AIM OF THE EXERCISE
Each line from the one containing "3.29 Å from" through the end of the entries below should be transcribed exactly, and no other line.

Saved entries
══════════
Q: What does r²SCAN give for an O atom (bonded to 2 In and 1 Ga; 2.90 Å from the defect) at an O vacancy holding one H (charge +1; as H on metal; the missing O was bonded to 2 In and 1 Zn; nearest metals Zn at 2.1 Å, In at 2.1 Å, In at 2.1 Å, Ga at 3.0 Å and Zn at 3.5 Å) in amorphous InGaZnO4 (cooled at 3 K/ps) (remark: not checked against measurements; a learned potential made the glass; without the cell's charged background, about 0.2 eV higher per unit of positive charge; with the core hole its sign may differ)?
A: The initial-state O 1s binding-energy shift (relative to its element's mean in the defect-free film) is 0.17 eV and the initial-state O 1s binding-energy shift (relative to the same atom without the defect) is 0.37 eV.

Task: estimate the r²SCAN result for an O atom (bonded to 3 In and 1 Zn; 3.38 Å from the defect) at an O vacancy holding two H (charge +2; as one H on metal and a hydroxyl; the missing O was bonded to 3 In; nearest metals In at 2.1 Å, In at 2.1 Å, In at 2.3 Å, In at 3.4 Å and In at 3.6 Å) in amorphous In-Zn oxide (In:Zn = 5:1) (remark: not checked against measurements; a learned potential made the glass; includes a lasting rearrangement of the glass; without the cell's charged background, about 0.2 eV higher per unit of positive charge; with the core hole its sign may differ).
Answer: initial-state O 1s binding-energy shift (relative to its element's mean in the defect-free film) -0.38 eV and initial-state O 1s binding-energy shift (relative to the same atom without the defect) 0.12 eV

Task: estimate the r²SCAN result for an O atom (neighbours Ga at 1.84 Å (which has 4 O), Ga at 1.87 Å (5 O), Zn at 2.02 Å (4 O)) in a-In–Ga–Zn–O with cation ratio In:Ga:Zn = 1:1:2 (defect-free, quenched sample 4) (remark: not checked against measurements; a learned potential made the glass).
Answer: initial-state O 1s binding-energy shift (relative to its element's mean in the defect-free film) -0.07 eV

Q: What does r²SCAN give for an O atom (bonded to 3 In and 1 Ga; 3.19 Å from the defect) at an O vacancy (charge 0; the missing O was bonded to 1 In and 3 Ga; nearest metals In at 1.5 Å, Ga at 1.6 Å, Ga at 2.7 Å, Ga at 2.7 Å and Ga at 3.1 Å) in amorphous oxide of In and Ga in the atomic ratio 1:1 (remark: not checked against measurements; a learned potential made the glass; includes a lasting rearrangement of the glass; with the core hole its sign may differ)?
A: The initial-state O 1s binding-energy shift (relative to its element's mean in the defect-free film) is 0.46 eV and the initial-state O 1s binding-energy shift (relative to the same atom without the defect) is 0.02 eV.

Q: What does r²SCAN give for an O atom (bonded to 2 In and 2 Zn; 3.91 Å from the defect) at an O vacancy holding one H (charge +1; as H on metal; the missing O was bonded to 2 In and 1 Ga; nearest metals In at 2.1 Å, In at 2.4 Å, Zn at 2.6 Å, Ga at 2.7 Å and Zn at 3.1 Å) in a-In–Ga–Zn–O with cation ratio In:Ga:Zn = 2:1:1 (remark: not checked against measurements; a learned potential made the glass; without the cell's charged background, about 0.2 eV higher per unit of positive charge; with the core hole its sign may differ)?
A: The initial-state O 1s binding-energy shift (relative to its element's mean in the defect-free film) is -0.30 eV and the initial-state O 1s binding-energy shift (relative to the same atom without the defect) is 0.14 eV.

Task: estimate the r²SCAN result for an O atom (of a hydroxyl; neighbours Ga at 2.04 Å (which has 5 O), Ga at 2.07 Å (5 O), Zn at 2.13 Å (5 O); H at 0.974 Å; 0.97 Å from the defect) at interstitial H (charge +1; as a hydroxyl; nearest metals Ga at 2.3 Å, Zn at 2.4 Å, Ga at 2.5 Å, Ga at 2.9 Å and In at 3.3 Å) in a-In–Ga–Zn–O with cation ratio In:Ga:Zn = 2:1:2 (remark: not checked against measurements; a learned potential made the glass; includes a lasting rearrangement of the glass; without the cell's charged background, about 0.2 eV higher per unit of positive charge; with the core hole its sign may differ).
Answer: initial-state O 1s binding-energy shift (relative to its element's mean in the defect-free film) 1.21 eV and initial-state O 1s binding-energy shift (relative to the same atom without the defect) 1.03 eV

Q: What does r²SCAN give for an O atom (bonded to 2 Ga and 1 Zn; 3.30 Å from the defect) at interstitial H (charge -1; as a hydroxyl; nearest metals Ga at 2.4 Å, Ga at 2.4 Å, In at 2.6 Å, In at 2.6 Å and Ga at 3.0 Å) in amorphous In-Ga-Zn oxide (In:Ga:Zn = 1:3:2) (remark: not checked against measurements; a learned potential made the glass; it may ionize in a larger cell; metals trap two of the electrons, and in HSE06 such forms are almost never as stable as charge +1; without the cell's charged background, about 0.2 eV higher per unit of positive charge; with the core hole its sign may differ)?
A: The initial-state O 1s binding-energy shift (relative to its element's mean in the defect-free film) is -0.08 eV and the initial-state O 1s binding-energy shift (relative to the same atom without the defect) is -0.08 eV.

Task: estimate the r²SCAN result for an O atom (bonded to 3 In and 1 Ga; 3.01 Å from the defect) at interstitial H (charge +1; as a hydroxyl; nearest metals In at 2.5 Å, In at 2.7 Å, In at 2.7 Å, Ga at 2.8 Å and Ga at 2.9 Å) in amorphous oxide of In and Ga in the atomic ratio 3:1 (remark: not checked against measurements; a learned potential made the glass; includes a lasting rearrangement of the glass; without the cell's charged background, about 0.2 eV higher per unit of positive charge; with the core hole its sign may differ).
Answer: initial-state O 1s binding-energy shift (relative to its element's mean in the defect-free film) -0.32 eV and initial-state O 1s binding-energy shift (relative to the same atom without the defect) 0.16 eV

Task: estimate the r²SCAN result for an O atom (bonded to 1 In and 3 Zn; 3.02 Å from the defect) at an O vacancy holding two H (charge 0; as two H on metals; the missing O was bonded to 1 In and 3 Zn; nearest metals Zn at 2.1 Å, Zn at 2.1 Å, Zn at 2.3 Å, In at 2.3 Å and Zn at 3.2 Å) in amorphous oxide of In and Zn in the atomic ratio 1:3 (remark: not checked against measurements; a learned potential made the glass; with the core hole its sign may differ).
Answer: initial-state O 1s binding-energy shift (relative to its element's mean in the defect-free film) 0.39 eV and initial-state O 1s binding-energy shift (relative to the same atom without the defect) 0.18 eV

Task: estimate the r²SCAN result for an O atom (bonded to 3 Ga and 1 Zn; 2.61 Å from the defect) at an O vacancy (charge +2; the missing O was bonded to 2 Ga and 2 Zn; nearest metals Ga at 2.2 Å, Ga at 2.4 Å, Zn at 2.5 Å, Zn at 2.7 Å and Ga at 3.0 Å) in amorphous Ga-Zn oxide (Ga:Zn = 5:1) (remark: not checked against measurements; a learned potential made the glass; includes a lasting rearrangement of the glass; without the cell's charged background, about 0.2 eV higher per unit of positive charge; with the core hole its sign may differ).
Answer: initial-state O 1s binding-energy shift (relative to its element's mean in the defect-free film) 0.58 eV and initial-state O 1s binding-energy shift (relative to the same atom without the defect) 0.48 eV

Q: What does r²SCAN give for an O atom (bonded to 1 In and 2 Ga; 3.96 Å from the defect) at an O vacancy holding one H (charge -1; as H on metal; the missing O was bonded to 4 In; nearest metals In at 2.0 Å, In at 2.1 Å, In at 2.2 Å, In at 2.8 Å and Ga at 3.3 Å) in amorphous oxide of In and Ga in the atomic ratio 1:2 (remark: not checked against measurements; a learned potential made the glass; metals trap two of the electrons, and in HSE06 such forms are almost never as stable as charge +1; without the cell's charged background, about 0.2 eV higher per unit of positive charge; with the core hole its sign may differ)?
A: The initial-state O 1s binding-energy shift (relative to its element's mean in the defect-free film) is 0.42 eV and the initial-state O 1s binding-energy shift (relative to the same atom without the defect) is -0.07 eV.

Task: estimate the r²SCAN result for an O atom (neighbours In at 2.09 Å (which has 5 O), In at 2.18 Å (5 O), In at 2.29 Å (5 O), In at 2.45 Å (7 O); 2.47 Å from the defect) at an O vacancy holding one H (charge +1; as H on metal; the missing O was bonded to 3 In; nearest metals In at 1.6 Å, In at 2.2 Å, In at 2.4 Å, In at 3.1 Å and In at 3.8 Å) in amorphous-phase In2O3 (remark: not checked against measurements; a learned potential made the glass; includes a lasting rearrangement of the glass; without the cell's charged background, about 0.2 eV higher per unit of positive charge; with the core hole its sign may differ).
Answer: initial-state O 1s binding-energy shift (relative to its element's mean in the defect-free film) 0.15 eV and initial-state O 1s binding-energy shift (relative to the same atom without the defect) 0.67 eV

Q: What does r²SCAN give for an O atom (bonded to 4 Ga; to 3 Ga without the defect; 3.11 Å from the defect) at an O vacancy holding one H (charge -1; as H on metal; the missing O was bonded to 3 Ga; nearest metals Ga at 2.1 Å, Ga at 2.2 Å, Ga at 2.3 Å, Ga at 3.1 Å and Ga at 3.7 Å) in amorphous In-Ga oxide (In:Ga = 1:5) (remark: not checked against measurements; a learned potential made the glass; metals trap two of the electrons, and in HSE06 such forms are almost never as stable as charge +1; includes a lasting rearrangement of the glass; without the cell's charged background, about 0.2 eV higher per unit of positive charge; with the core hole its sign may differ)?
A: The initial-state O 1s binding-energy shift (relative to its element's mean in the defect-free film) is -0.33 eV and the initial-state O 1s binding-energy shift (relative to the same atom without the defect) is -0.04 eV.

Q: What does r²SCAN give for an O atom (bonded to 2 Ga and 1 Zn; 2.45 Å from the defect) at interstitial H (charge -1; as a hydroxyl; nearest metals Ga at 2.4 Å, Ga at 2.4 Å, Ga at 2.5 Å, Ga at 2.5 Å and Ga at 2.6 Å) in amorphous Ga-Zn oxide (Ga:Zn = 2:1) (remark: not checked against measurements; a learned potential made the glass; metals trap two of the electrons, and in HSE06 such forms are almost never as stable as charge +1; without the cell's charged background, about 0.2 eV higher per unit of positive charge; with the core hole its sign may differ)?
A: The initial-state O 1s binding-energy shift (relative to its element's mean in the defect-free film) is 0.17 eV and the initial-state O 1s binding-energy shift (relative to the same atom without the defect) is 0.18 eV.

Q: What does r²SCAN give for an O atom (bonded to 3 In and 1 Ga; to 2 In and 1 Ga without the defect; 2.58 Å from the defect) at interstitial H (charge -1; as H on metal; nearest metals In at 1.8 Å, In at 2.6 Å, In at 3.2 Å, In at 3.4 Å and Ga at 3.4 Å) in a-In–Ga–Zn–O with cation ratio In:Ga:Zn = 1:2:1 (remark: not checked against measurements; a learned potential made the glass; usually not the lowest form at this charge; without the cell's charged background, about 0.2 eV higher per unit of positive charge; with the core hole its sign may differ)?
A: The initial-state O 1s binding-energy shift (relative to its element's mean in the defect-free film) is 0.21 eV and the initial-state O 1s binding-energy shift (relative to the same atom without the defect) is -0.19 eV.

Q: What does r²SCAN give for an O atom (bonded to 2 In and 1 Ga; 3.29 Å from the defect) at interstitial H (charge -1; as H on metal; nearest metals In at 2.0 Å, In at 2.0 Å, In at 2.3 Å, Zn at 3.0 Å and Zn at 3.0 Å) in amorphous In-Ga-Zn oxide (In:Ga:Zn = 4:2:3) (remark: not checked against measurements; a learned potential made the glass; usually not the lowest form at this charge; includes a lasting rearrangement of the glass; without the cell's charged background, about 0.2 eV higher per unit of positive charge; with the core hole its sign may differ)?
A: The initial-state O 1s binding-energy shift (relative to its element's mean in the defect-free film) is 0.07 eV and the initial-state O 1s binding-energy shift (relative to the same atom without the defect) is -0.34 eV.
══════════
EXERCISE OUTPUT
Q: What does r²SCAN give for an O atom (bonded to 2 In and 1 Ga; 3.29 Å from the defect) at interstitial H (charge -1; as H on metal; nearest metals In at 2.0 Å, In at 2.0 Å, In at 2.3 Å, Zn at 3.0 Å and Zn at 3.0 Å) in amorphous In-Ga-Zn oxide (In:Ga:Zn = 4:2:3) (remark: not checked against measurements; a learned potential made the glass; usually not the lowest form at this charge; includes a lasting rearrangement of the glass; without the cell's charged background, about 0.2 eV higher per unit of positive charge; with the core hole its sign may differ)?
A: The initial-state O 1s binding-energy shift (relative to its element's mean in the defect-free film) is 0.07 eV and the initial-state O 1s binding-energy shift (relative to the same atom without the defect) is -0.34 eV.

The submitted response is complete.